**Brief:**
Scanning the entries below, copy every line that contains the word "vertical".

**Stored data:**
+++++
Computed values

Task: estimate the hybrid DFT (HSE06) result for the adsorbed Se atom on suspended monolayer GeSe with the puckered, black-phosphorus-like structure (remark: an unsure charge correction; such values missed their lab check).
Answer: (0/-2) defect level above the top of the valence band 1.61 eV, (0/-2) defect level below the bottom of the conduction band 0.30 eV and vacuum-referenced (0/-2) charge transition level -3.51 eV

Q: What does HSE06//r2SCAN+rVV10 give for the removal of one surface atom as SiO(g) on Cl-passivated Si₀.₅Ge₀.₅(100)-2×1 (1 Cl/dimer atom) at an added O coverage of 3.3 atoms nm⁻² (cell area 1.23 nm²) (remark: not checked against measurements; a rebuilt layer, which a real surface needn't reach; an upper bound; one random arrangement of the alloy)?
A: The energy cost of removal at the easiest site found, with any ligands abstracted from the surface is 4.12 eV.

Task: estimate the B2GP-PLYP-D3(BJ)//ωB97X-D3(BJ) result for gaseous SiHFBrI (name: bromofluoroiodosilane) (remark: not checked against measurements).
Answer: adiabatic EA 0.90 eV and anion vertical electron detachment energy (VEDE) 2.57 eV

Task: estimate the scalar-relativistic MP2 result for an isolated system of one neutral calcium atom and one neutral platinum atom (lowest electronic state found, relative to the separated-atom limit) (remark: not checked against measurements; lacks spin-orbit coupling, which matters here).
Answer: interaction energy at a separation of 1.6 Å 4.719 eV, interaction energy at a separation of 1.8 Å -1.063 eV and interaction energy at a separation of 2 Å -3.177 eV

Task: estimate the ωB97M-V/SMD//B3LYP-D4 with 12 explicit outer waters and a learned potential's vibrations result for the aqueous conversion of [In(C2H4NO2)2(H2O)2]⁺ (octahedral, singlet, ligand bound by 2 amine N and 2 carboxyl O) to [In(C2H4NO2)2(H2O)3]⁺ (capped octahedral, singlet, ligand bound by 2 amine N and 2 carboxyl O) (balanced by liquid water; ligand, in any protonation state: glycinate) (remark: not checked against measurements; unsure by about 10 kJ/mol).
Answer: ΔG°(25 °C) 5.0 kJ mol⁻¹

Task: estimate the RPBE//rev-vdW-DF2 result for hydrogen abstraction from N₂H₄* by acac*, yielding NH₂NH* and Hacac*, on Cu(111) (Hacac: acetylacetone (enol), acac: acetylacetonate) (remark: a lower minimum lies just before the saddle).
Answer: activation barrier with respect to the separately adsorbed reactants 0.38 eV

Task: estimate the optB88-vdW//rev-vdW-DF2 result for the reaction H2* + O* → OH* + H* on Ru(10-15) precovered with 8.9 O per nm² (1.35 nm² cell) (remark: not checked against measurements; the layer rearranges into a higher form than its reference, and a lower one may exist; the search may have missed a lower arrangement of the layer).
Answer: ΔE_rxn (species adsorbed separately) -0.81 eV

Task: estimate the ωB97M(2)//PBE0-D3(BJ) result for gaseous NbI.
Answer: energy of the broken-symmetry triplet relative to the quintet 63.4 kJ/mol

Task: estimate the CCSD(T)//ωB97X-D3(BJ) result for the gas-phase dissociation IrO2H → IrO2 + H (remark: not checked against measurements; some of this molecule's thresholds have a large triples correction).
Answer: bond dissociation energy at 0 K 3.52 eV

Q: What does RPBE give for Mo self-diffusion along the Σ3 (112)[1-10] symmetric tilt grain boundary in bcc Mo (remark: the same calculation in r2SCAN missed its lab check)?
A: The diffusion barrier of the Mo vacancy along [11̄0] is 1.21 eV, the diffusion barrier of the Mo vacancy along [111̄] is 0.99 eV and the diffusion barrier of the Mo self-interstitial along [111̄] is 0.00 eV.

Q: What does harmonic transition-state theory on r2SCAN+rVV10//rev-vdW-DF2 give for the reaction Cu(CH3CH(CH2)CH3)* → Cu(CH3C(CH2)CH3)* + H* on Al-terminated θ-CuAl2(001) (remark: the same calculation in rev-vdW-DF2 missed its lab check on barriers; the barrier may be too low, as DFT didn't follow the whole path)?
A: The 200 °C forward rate constant, log10(k/s⁻¹) is 7.7, the 300 °C forward rate constant, log10(k/s⁻¹) is 8.6, the 400 °C forward rate constant, log10(k/s⁻¹) is 9.3 and the log10 k_b (s⁻¹ per site, unit coverages) at 300 °C is 8.6.

Q: What does ωB97M-V//ωB97X-D3(BJ) give for the gas-phase dissociation SnHEt3⁺ → SnHEt2⁺ + C2H5 (remark: not checked against measurements)?
A: The energy of dissociation at 0 K is 1.05 eV.

Q: What does r2SCAN on r2SCAN+rVV10 geometries give for a surface Si atom (bonded to 3 O, and to C of the adsorbate; 0.9 Å below the adsorbate-free surface's top heavy atom) beside reacted AlMe3 (split into C2H6Al (on O) and CH3 (on Si)) on a-SiO₂ (4.1 OH/nm²) (surface coverage 0.69 nm⁻²) (remark: one small patch, and a learned potential made the glass; the surface is metastable, as it has a lower form; other products may be lower)?
A: The ground-state QTAIM charge of Si is 3.10 e and the Q_Bader of Si (final state, incl. core-hole charge) is 2.95 e.

Q: What does DFT (r2SCAN) give for an O atom (bonded to 2 In, 1 Ga and 1 Zn; 2.89 Å from the defect) at interstitial H (charge +1; as a hydroxyl; nearest metals In at 2.6 Å, Zn at 2.7 Å, In at 2.7 Å, Ga at 2.7 Å and In at 2.8 Å) in a-In–Ga–Zn–O with cation ratio In:Ga:Zn = 3:1:1 (remark: not checked against measurements; a learned potential made the glass; without the cell's charged background, about 0.2 eV higher per unit of positive charge; with the core hole its sign may differ)?
A: The initial-state ΔBE(O 1s) vs. the O mean in the defect-free film is 0.27 eV and the defect-induced initial-state shift in the O 1s binding energy of the same atom is 0.09 eV.

Task: estimate the B3LYP-D4/C-PCM with no outer waters result for [Sn(C₃H₄N₂)(OH)(H₂O)]⁺(aq) (distorted trigonal pyramidal, singlet, ligand bound by 1 ring N, protonated at ring N; ligand, in any protonation state: imidazole).
Answer: highest harmonic frequency 3799 cm^-1

Task: estimate the a collision-limit estimate on PBE0-D3(BJ) result for the gas-phase reaction Zn(acac)2(NHMe2) → Zn(acac)2 + HNMe2 (acac: acetylacetonato) (remark: not checked against measurements).
Answer: log10 of the upper limit to the high-pressure-limit rate constant (s⁻¹) at 200 °C 12.4

Q: What does ωB97M-V//ωB97X-D3(BJ) give for gaseous TiI4 (name: titanium tetraiodide)?
A: The cation relaxation energy (E_relaxed − E_neutral geometry) is -0.29 eV and the E(anion//anion) − E(anion//neutral) is -0.51 eV.

Q: What does DFT (r2SCAN) give for an O atom (bonded to 2 In and 1 Zn; 3.35 Å from the defect) at interstitial H (charge +1; as a hydroxyl; nearest metals Ga at 2.4 Å, Zn at 2.6 Å, In at 2.6 Å, Ga at 3.1 Å and Ga at 3.5 Å) in amorphous In-Ga-Zn oxide (In:Ga:Zn = 1:1:4) (remark: such values missed their lab check; a learned potential made the glass)?
A: The C_Q (e²qQ/h) of ¹⁷O is 6.01 MHz and the electric field gradient asymmetry parameter is 0.57.

Task: estimate the ωB97M-V//ωB97X-D3(BJ) result for removal of a neutral OH fragment from HfCl₂(OH)⁺ in vacuum to leave HfCl₂⁺ (remark: not checked against measurements).
Answer: energy of dissociation at 0 K 5.87 eV

Task: estimate the DFT (r2SCAN) result for the recoil ejection of H from the surface of hydrogen-terminated silicon (100) in the 2×1 reconstruction (one H at each end of every dimer) (H recoil perpendicular to and away from the surface, outermost site, 1 H–Si surface bond, cell area 1.18 nm², 0 K) (remark: Bader's method divides the host's own bonds unreliably).
Answer: mean Bader charge on the bonded Si neighbors before the kick 0.60 e

Task: estimate the PBE0-D3(BJ)//ωB97X-D3(BJ) result for gaseous CH2tBu (name: neopentyl radical) (remark: not checked against measurements).
Answer: ionisation energy (vertical) 8.21 eV, adiabatic ionization energy (AIE) including structural rearrangement of the cation 6.42 eV and anion vertical electron detachment energy (VEDE) 0.39 eV

Task: estimate the rev-vdW-DF2//r2SCAN+rVV10 result for C₂H₆ precursor or reactant on an unpassivated β-Ga₂O₃(010) surface (undissociated, 0.73 molecules/nm²) (remark: the surface is metastable, as it has a lower form).
Answer: adsorption energy (negative if bound) -0.42 eV

Q: What does r2SCAN+rVV10 on rev-vdW-DF2 geometries give for single Mo adatom on a free-standing pristine 1H-NbS₂ monolayer (remark: this method missed its lab check; noisy, as this method makes the sheet falsely magnetic)?
A: The binding strength at the deepest site, measured from the isolated atom (positive if bound) is 4.38 eV and the saddle-point energy for passing through, measured from the free-atom limit is -1.98 eV.

Q: What does r2SCAN molecular dynamics give for the recoil ejection of H from the surface of (0001) face of β-Si₃N₄ with 6.0 × 10¹⁴ OH/cm² and 6.0 × 10¹⁴ NH/cm² (H knocked outward at 0° to the surface normal, starting 0.07 Å below the highest atom, 1 H-O bond to the substrate, 1.50 nm² supercell at 0 K) (remark: not checked against measurements; from the kinematics of one elastic head-on hit from behind, so not a sputtering threshold)?
A: The lowest helium ion kinetic energy that can impart the threshold recoil is 11.4 eV, the lowest neon ion kinetic energy that can impart the threshold recoil is 40.4 eV, the lowest argon ion kinetic energy that can impart the threshold recoil is 76.2 eV, the lowest krypton ion kinetic energy that can impart the threshold recoil is 156 eV, the lowest xenon ion kinetic energy that can impart the threshold recoil is 242 eV and the min. e-beam energy for threshold recoil is 3.35 keV.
+++++
**Result:**
Answer: adiabatic EA 0.90 eV and anion vertical electron detachment energy (VEDE) 2.57 eV
Answer: ionisation energy (vertical) 8.21 eV, adiabatic ionization energy (AIE) including structural rearrangement of the cation 6.42 eV and anion vertical electron detachment energy (VEDE) 0.39 eV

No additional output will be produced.